Work instructions: Using the entries below, write out the line with "Au 2f 0.750 0.500 0.037", the line with "Ba has 20 neighbours", and every line in between, exactly as each is written.
___ Record excerpts
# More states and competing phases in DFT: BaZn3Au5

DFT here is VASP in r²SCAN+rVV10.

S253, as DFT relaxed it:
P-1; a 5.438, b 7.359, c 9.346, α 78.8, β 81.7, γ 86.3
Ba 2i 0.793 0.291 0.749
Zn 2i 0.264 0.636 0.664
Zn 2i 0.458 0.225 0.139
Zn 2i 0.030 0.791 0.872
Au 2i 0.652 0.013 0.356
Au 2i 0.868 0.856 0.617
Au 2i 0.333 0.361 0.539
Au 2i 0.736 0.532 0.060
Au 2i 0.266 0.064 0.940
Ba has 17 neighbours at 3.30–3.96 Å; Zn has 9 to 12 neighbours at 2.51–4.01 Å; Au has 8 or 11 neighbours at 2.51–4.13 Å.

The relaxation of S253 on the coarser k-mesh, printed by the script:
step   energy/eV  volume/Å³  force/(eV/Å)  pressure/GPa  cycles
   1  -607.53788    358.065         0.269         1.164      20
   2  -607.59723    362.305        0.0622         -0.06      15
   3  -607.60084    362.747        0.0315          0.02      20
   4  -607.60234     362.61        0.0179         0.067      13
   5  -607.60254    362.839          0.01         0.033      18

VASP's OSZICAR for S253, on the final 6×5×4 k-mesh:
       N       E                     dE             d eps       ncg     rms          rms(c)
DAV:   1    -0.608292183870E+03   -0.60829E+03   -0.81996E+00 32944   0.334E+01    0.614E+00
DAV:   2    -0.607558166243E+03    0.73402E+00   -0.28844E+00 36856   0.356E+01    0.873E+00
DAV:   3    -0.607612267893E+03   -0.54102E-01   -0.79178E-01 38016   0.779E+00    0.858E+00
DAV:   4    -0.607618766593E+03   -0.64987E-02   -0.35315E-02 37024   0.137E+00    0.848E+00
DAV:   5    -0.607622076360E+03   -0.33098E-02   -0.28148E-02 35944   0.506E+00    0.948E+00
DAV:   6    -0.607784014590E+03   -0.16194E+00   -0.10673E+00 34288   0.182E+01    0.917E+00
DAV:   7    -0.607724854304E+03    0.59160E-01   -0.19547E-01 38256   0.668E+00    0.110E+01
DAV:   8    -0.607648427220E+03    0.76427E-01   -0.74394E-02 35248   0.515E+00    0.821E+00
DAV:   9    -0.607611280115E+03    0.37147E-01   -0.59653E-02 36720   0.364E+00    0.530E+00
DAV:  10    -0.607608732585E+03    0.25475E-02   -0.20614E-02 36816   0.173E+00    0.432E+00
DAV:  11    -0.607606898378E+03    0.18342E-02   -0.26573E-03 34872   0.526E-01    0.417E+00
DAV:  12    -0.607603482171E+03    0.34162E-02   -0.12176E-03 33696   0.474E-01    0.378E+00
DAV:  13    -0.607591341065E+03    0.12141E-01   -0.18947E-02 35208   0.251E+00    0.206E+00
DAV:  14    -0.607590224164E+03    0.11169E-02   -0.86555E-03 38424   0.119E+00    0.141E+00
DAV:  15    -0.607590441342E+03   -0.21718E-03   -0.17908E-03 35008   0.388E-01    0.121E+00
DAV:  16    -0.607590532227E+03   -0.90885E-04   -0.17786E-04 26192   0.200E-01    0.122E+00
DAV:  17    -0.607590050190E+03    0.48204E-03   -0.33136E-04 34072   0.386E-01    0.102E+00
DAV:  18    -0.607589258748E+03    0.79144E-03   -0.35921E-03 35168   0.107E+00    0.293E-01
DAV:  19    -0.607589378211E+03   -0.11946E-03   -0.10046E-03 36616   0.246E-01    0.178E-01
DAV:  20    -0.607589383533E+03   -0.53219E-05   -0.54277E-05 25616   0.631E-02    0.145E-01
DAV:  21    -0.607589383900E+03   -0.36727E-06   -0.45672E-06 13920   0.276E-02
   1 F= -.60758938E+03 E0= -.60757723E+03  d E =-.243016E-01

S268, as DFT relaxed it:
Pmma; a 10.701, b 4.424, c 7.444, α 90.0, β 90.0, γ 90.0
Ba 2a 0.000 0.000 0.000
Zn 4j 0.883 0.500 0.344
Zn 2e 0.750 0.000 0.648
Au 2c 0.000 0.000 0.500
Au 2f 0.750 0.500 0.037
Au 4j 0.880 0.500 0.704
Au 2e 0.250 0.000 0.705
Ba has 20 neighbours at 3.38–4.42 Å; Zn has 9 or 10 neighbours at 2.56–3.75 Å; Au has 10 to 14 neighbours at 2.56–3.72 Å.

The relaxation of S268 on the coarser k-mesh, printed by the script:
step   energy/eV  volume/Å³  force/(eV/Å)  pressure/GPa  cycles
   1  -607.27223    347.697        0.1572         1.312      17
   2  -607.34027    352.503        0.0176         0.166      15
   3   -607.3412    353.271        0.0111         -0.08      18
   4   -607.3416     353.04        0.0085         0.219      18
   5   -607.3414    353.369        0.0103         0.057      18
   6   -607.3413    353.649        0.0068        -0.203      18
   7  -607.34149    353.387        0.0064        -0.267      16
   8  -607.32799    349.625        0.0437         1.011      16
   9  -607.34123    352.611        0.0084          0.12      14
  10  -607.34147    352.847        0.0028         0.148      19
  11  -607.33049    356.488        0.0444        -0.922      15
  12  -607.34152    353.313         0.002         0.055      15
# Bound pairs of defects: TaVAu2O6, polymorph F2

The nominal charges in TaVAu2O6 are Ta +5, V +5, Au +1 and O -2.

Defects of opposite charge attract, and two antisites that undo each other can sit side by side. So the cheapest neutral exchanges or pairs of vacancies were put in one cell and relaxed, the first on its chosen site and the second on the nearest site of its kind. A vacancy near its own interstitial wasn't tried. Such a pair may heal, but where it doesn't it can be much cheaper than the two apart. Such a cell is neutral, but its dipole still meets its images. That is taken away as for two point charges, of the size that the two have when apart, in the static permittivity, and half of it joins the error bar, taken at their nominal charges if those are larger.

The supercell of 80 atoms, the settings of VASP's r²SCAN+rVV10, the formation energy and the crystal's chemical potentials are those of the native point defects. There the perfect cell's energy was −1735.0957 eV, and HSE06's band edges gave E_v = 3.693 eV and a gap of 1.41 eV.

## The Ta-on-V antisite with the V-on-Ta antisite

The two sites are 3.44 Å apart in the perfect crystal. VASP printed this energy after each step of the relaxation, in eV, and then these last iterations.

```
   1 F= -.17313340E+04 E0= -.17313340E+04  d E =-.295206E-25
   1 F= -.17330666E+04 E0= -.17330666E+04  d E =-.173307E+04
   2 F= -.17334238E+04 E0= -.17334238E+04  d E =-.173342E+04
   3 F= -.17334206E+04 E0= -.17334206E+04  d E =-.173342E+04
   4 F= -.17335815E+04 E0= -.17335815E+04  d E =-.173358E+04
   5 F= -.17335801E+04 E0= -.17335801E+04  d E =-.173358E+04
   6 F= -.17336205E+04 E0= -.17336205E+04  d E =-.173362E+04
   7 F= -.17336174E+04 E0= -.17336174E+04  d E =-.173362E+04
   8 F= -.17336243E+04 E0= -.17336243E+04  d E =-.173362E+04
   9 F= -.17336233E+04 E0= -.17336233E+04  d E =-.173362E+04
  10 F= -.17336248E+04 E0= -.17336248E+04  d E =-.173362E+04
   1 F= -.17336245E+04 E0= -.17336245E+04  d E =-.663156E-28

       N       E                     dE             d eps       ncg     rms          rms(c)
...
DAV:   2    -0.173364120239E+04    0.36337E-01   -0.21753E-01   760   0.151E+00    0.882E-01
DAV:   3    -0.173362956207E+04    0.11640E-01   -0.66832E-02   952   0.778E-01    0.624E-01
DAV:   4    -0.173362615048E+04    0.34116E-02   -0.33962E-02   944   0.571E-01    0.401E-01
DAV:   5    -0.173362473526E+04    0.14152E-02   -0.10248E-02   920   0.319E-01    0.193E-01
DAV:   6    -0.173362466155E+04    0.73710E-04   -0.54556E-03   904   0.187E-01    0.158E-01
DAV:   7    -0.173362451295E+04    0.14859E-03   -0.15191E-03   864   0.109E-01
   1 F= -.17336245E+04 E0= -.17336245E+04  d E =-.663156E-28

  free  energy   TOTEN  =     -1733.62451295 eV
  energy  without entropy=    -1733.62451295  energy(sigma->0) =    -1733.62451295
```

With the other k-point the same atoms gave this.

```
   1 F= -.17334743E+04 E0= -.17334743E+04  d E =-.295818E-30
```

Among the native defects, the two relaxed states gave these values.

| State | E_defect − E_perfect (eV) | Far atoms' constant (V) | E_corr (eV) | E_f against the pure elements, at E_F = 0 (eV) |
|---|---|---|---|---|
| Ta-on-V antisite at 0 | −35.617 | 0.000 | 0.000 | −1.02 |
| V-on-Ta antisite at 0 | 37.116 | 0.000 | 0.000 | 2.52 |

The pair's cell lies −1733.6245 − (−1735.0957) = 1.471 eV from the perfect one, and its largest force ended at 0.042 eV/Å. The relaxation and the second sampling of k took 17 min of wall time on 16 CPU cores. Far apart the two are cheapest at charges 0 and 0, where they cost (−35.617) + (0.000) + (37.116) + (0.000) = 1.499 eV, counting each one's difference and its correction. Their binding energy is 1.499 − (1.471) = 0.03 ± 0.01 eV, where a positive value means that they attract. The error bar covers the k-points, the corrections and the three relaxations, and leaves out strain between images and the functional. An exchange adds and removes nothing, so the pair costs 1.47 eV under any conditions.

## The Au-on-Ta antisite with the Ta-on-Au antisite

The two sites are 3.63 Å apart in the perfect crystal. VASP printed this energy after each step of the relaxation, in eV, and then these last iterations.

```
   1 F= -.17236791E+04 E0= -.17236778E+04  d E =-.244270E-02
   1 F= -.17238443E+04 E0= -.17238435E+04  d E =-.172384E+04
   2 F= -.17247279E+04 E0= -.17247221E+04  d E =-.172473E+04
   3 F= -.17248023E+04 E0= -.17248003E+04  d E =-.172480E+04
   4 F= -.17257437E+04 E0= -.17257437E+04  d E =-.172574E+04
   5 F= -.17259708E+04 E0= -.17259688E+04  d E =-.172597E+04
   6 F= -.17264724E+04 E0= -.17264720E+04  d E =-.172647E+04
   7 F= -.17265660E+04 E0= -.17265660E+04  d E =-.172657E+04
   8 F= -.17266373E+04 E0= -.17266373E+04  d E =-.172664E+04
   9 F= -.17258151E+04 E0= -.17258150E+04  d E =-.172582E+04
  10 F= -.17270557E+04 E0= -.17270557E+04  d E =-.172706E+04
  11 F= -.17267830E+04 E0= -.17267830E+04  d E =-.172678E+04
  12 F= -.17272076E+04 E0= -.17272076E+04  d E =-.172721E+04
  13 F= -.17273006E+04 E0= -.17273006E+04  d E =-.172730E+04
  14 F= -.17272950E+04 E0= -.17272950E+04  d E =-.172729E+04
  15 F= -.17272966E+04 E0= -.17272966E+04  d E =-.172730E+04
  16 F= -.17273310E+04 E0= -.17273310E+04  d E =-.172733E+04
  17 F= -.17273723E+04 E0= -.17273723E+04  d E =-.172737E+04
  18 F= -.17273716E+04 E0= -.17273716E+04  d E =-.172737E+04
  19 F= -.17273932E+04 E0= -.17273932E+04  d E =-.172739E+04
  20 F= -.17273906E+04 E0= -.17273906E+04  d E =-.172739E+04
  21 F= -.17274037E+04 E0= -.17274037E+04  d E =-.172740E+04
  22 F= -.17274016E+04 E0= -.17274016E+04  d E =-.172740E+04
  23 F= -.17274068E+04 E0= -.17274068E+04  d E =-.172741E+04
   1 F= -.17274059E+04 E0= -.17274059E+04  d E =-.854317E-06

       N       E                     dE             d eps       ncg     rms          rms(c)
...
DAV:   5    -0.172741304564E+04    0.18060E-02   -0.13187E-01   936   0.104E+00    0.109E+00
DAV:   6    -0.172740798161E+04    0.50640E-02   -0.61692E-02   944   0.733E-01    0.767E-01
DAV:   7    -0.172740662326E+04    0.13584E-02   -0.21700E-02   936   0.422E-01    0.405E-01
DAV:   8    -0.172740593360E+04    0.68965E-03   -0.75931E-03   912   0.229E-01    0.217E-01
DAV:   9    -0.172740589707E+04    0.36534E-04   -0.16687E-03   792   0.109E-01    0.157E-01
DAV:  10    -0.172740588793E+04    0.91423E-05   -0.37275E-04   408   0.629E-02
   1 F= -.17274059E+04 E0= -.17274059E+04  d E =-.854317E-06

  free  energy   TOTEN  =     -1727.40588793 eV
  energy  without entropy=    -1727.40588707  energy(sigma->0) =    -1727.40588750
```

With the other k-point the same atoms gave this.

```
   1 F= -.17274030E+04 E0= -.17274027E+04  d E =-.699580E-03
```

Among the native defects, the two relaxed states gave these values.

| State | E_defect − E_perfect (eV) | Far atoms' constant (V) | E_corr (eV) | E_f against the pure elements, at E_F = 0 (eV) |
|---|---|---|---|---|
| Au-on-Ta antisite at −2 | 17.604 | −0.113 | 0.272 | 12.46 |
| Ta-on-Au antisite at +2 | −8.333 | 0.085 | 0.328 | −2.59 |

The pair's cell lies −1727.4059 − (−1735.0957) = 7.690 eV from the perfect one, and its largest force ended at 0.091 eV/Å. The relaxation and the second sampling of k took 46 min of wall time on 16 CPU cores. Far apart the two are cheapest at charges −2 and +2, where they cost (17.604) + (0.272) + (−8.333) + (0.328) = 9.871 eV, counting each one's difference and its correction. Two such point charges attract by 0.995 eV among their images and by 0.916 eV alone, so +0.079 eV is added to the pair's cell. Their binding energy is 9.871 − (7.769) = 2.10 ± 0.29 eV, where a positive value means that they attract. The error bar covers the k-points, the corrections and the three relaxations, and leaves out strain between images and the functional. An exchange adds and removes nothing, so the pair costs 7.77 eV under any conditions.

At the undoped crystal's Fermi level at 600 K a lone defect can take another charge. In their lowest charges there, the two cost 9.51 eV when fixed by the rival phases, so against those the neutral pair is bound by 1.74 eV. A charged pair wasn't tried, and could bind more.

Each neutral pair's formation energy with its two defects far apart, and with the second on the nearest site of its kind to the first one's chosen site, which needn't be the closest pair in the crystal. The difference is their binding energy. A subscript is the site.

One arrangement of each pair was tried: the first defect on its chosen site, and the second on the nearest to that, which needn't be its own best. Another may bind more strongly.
______
Answer space:
Au 2f 0.750 0.500 0.037
Au 4j 0.880 0.500 0.704
Au 2e 0.250 0.000 0.705
Ba has 20 neighbours at 3.38–4.42 Å; Zn has 9 or 10 neighbours at 2.56–3.75 Å; Au has 10 to 14 neighbours at 2.56–3.72 Å.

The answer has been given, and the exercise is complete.